### [Instructions for the task]
Each line of the records that holds the word "interface" should be copied out.

Stored data:
Crystal; Method; Remark; Electron barrier from the first layer into the second [eV]
Si0.28125Ge0.71875/Si0.96875Ge0.03125 on Si(110); ML-HSE06 with spin–orbit coupling; this method failed a lab check; -0.11
In0.0625Al0.875Ga0.0625N/Mg0.25Cd0.0625Zn0.6875O heterostructure, (0001) orientation, at the in-plane lattice constant of Cd0.1875Zn0.8125O; ML-HSE06 with spin–orbit coupling; this method failed a lab check; -1.00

ML-r²SCAN with HSE06 band edges predicts that TiB on CdTe(110) (remark: this method failed a lab check) has an n-type barrier height of 0.0 eV.
ML-r²SCAN with HSE06 band edges predicts that NiAs2 on AlN(0001) (remark: this method failed a lab check) has an n-type barrier height of 2.2 eV.
ML-r²SCAN with HSE06 band edges gives the Ta2Se–AlN(0001) interface (remark: this method failed a lab check) an n-type barrier height of 1.8 eV.
ML-r²SCAN with HSE06 band edges predicts that the TiPdGe–CdSe(000-1) interface (remark: this method failed a lab check) has an n-type barrier height of 0.2 eV.
ML-r²SCAN with HSE06 band edges predicts that Ni3Sn4 on AlSb(001) (remark: this method failed a lab check) has an n-type barrier height of 1.0 eV.
ML-r²SCAN with HSE06 band edges gives the NiP–diamond(110) interface (remark: this method failed a lab check) an n-type barrier height of 4.2 eV.
ML-r²SCAN with HSE06 band edges gives the HfPt3–H-terminated diamond(110) interface (remark: this method failed a lab check) an n-type barrier height of 4.9 eV.
ML-r²SCAN with HSE06 band edges gives Hf on SiGe(001) (remark: this method failed a lab check) an n-type barrier height of 0.4 eV.
ML-r²SCAN with HSE06 band edges gives TaC on SiGe(110) (remark: this method failed a lab check) an n-type barrier height of 0.6 eV.
ML-r²SCAN with HSE06 band edges predicts that CoPt on GaAs(110) (remark: this method failed a lab check) has an n-type barrier height of 0.6 eV.
ML-r²SCAN with HSE06 band edges gives the FeGe–Si(110) interface, with Ga segregation (remark: this method failed a lab check) an n-type barrier height of 0.5 eV.
ML-r²SCAN with HSE06 band edges predicts that the Zr2Ni–ZnO(000-1) interface (remark: this method failed a lab check) has an n-type barrier height of -0.1 eV.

### [Exercise answer]
ML-r²SCAN with HSE06 band edges gives the Ta2Se–AlN(0001) interface (remark: this method failed a lab check) an n-type barrier height of 1.8 eV.
ML-r²SCAN with HSE06 band edges predicts that the TiPdGe–CdSe(000-1) interface (remark: this method failed a lab check) has an n-type barrier height of 0.2 eV.
ML-r²SCAN with HSE06 band edges gives the NiP–diamond(110) interface (remark: this method failed a lab check) an n-type barrier height of 4.2 eV.
ML-r²SCAN with HSE06 band edges gives the HfPt3–H-terminated diamond(110) interface (remark: this method failed a lab check) an n-type barrier height of 4.9 eV.
ML-r²SCAN with HSE06 band edges gives the FeGe–Si(110) interface, with Ga segregation (remark: this method failed a lab check) an n-type barrier height of 0.5 eV.
ML-r²SCAN with HSE06 band edges predicts that the Zr2Ni–ZnO(000-1) interface (remark: this method failed a lab check) has an n-type barrier height of -0.1 eV.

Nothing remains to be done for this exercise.